(Task requirements) Find and copy each line of the data that includes "monoclinic".

═════ Material to process ═════

DFT results

With scattering in proportion to the density of states in r2SCAN with spin-orbit coupling, we obtain for CsRb2Au3Bi2 (space group R-3m) (temperature: 300, doping: 20) a thermoelectric power for 10²⁰ electrons/cm³ at room temperature assuming a relaxation time inversely proportional to the density of states of 8 μV/K and a Seebeck coefficient α at room temperature for 10²⁰ cm⁻³ hole doping with relaxation time τ ∝ 1/DOS of 192 μV/K.
With scattering in proportion to the density of states in r2SCAN with spin-orbit coupling, we obtain for monoclinic HgAgAsTe₃ (space group No. 9) (temperature: 300, doping: 20) a thermoelectric power for 10²⁰ electrons/cm³ at room temperature assuming a relaxation time inversely proportional to the density of states of -46 μV/K and a Seebeck coefficient α at room temperature for 10²⁰ cm⁻³ hole doping with relaxation time τ ∝ 1/DOS of 26 μV/K.
Calculations on SrCaZn4N4 (space group P-3m1) (temperature: 300, doping: 20) with scattering in proportion to the density of states in r2SCAN with spin-orbit coupling yield a thermoelectric power for 10²⁰ electrons/cm³ at room temperature assuming a relaxation time inversely proportional to the density of states of -6 μV/K and a Seebeck coefficient α at room temperature for 10²⁰ cm⁻³ hole doping with relaxation time τ ∝ 1/DOS of 108 μV/K.
Calculations on rhombohedral Sb₂Te₂Se (space group No. 160) (temperature: 300, doping: 20) with scattering in proportion to the density of states in r2SCAN with spin-orbit coupling yield a thermoelectric power for 10²⁰ electrons/cm³ at room temperature assuming a relaxation time inversely proportional to the density of states of -26 μV/K and a Seebeck coefficient α at room temperature for 10²⁰ cm⁻³ hole doping with relaxation time τ ∝ 1/DOS of 26 μV/K.
With scattering in proportion to the density of states in r2SCAN with spin-orbit coupling, we obtain for Heusler Ru2TiSn (space group Fm-3m) (temperature: 300, doping: 20) a thermoelectric power for 10²⁰ electrons/cm³ at room temperature assuming a relaxation time inversely proportional to the density of states of -123 μV/K and a Seebeck coefficient α at room temperature for 10²⁰ cm⁻³ hole doping with relaxation time τ ∝ 1/DOS of 32 μV/K.
With scattering in proportion to the density of states in r2SCAN with spin-orbit coupling, we obtain for monoclinic Sn₄SrCs₂ (space group No. 11) (temperature: 300, doping: 20) a thermoelectric power for 10²⁰ electrons/cm³ at room temperature assuming a relaxation time inversely proportional to the density of states of -129 μV/K and a Seebeck coefficient α at room temperature for 10²⁰ cm⁻³ hole doping with relaxation time τ ∝ 1/DOS of 129 μV/K.
Calculations on cubic SnIrZrLi (space group No. 216) (temperature: 300, doping: 20) with scattering in proportion to the density of states in r2SCAN with spin-orbit coupling yield a thermoelectric power for 10²⁰ electrons/cm³ at room temperature assuming a relaxation time inversely proportional to the density of states of -232 μV/K and a Seebeck coefficient α at room temperature for 10²⁰ cm⁻³ hole doping with relaxation time τ ∝ 1/DOS of 169 μV/K.
With scattering in proportion to the density of states in r2SCAN with spin-orbit coupling, we obtain for orthorhombic PaAgSe₃ (space group No. 63) (temperature: 300, doping: 20) a thermoelectric power for 10²⁰ electrons/cm³ at room temperature assuming a relaxation time inversely proportional to the density of states of 116 μV/K and a Seebeck coefficient α at room temperature for 10²⁰ cm⁻³ hole doping with relaxation time τ ∝ 1/DOS of 44 μV/K.
With scattering in proportion to the density of states in r2SCAN with spin-orbit coupling, we obtain for cubic Sr₃AsCl₃ (space group No. 221) (temperature: 300, doping: 20) a thermoelectric power for 10²⁰ electrons/cm³ at room temperature assuming a relaxation time inversely proportional to the density of states of -107 μV/K and a Seebeck coefficient α at room temperature for 10²⁰ cm⁻³ hole doping with relaxation time τ ∝ 1/DOS of 58 μV/K.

═════

(Response below)
With scattering in proportion to the density of states in r2SCAN with spin-orbit coupling, we obtain for monoclinic HgAgAsTe₃ (space group No. 9) (temperature: 300, doping: 20) a thermoelectric power for 10²⁰ electrons/cm³ at room temperature assuming a relaxation time inversely proportional to the density of states of -46 μV/K and a Seebeck coefficient α at room temperature for 10²⁰ cm⁻³ hole doping with relaxation time τ ∝ 1/DOS of 26 μV/K.
With scattering in proportion to the density of states in r2SCAN with spin-orbit coupling, we obtain for monoclinic Sn₄SrCs₂ (space group No. 11) (temperature: 300, doping: 20) a thermoelectric power for 10²⁰ electrons/cm³ at room temperature assuming a relaxation time inversely proportional to the density of states of -129 μV/K and a Seebeck coefficient α at room temperature for 10²⁰ cm⁻³ hole doping with relaxation time τ ∝ 1/DOS of 129 μV/K.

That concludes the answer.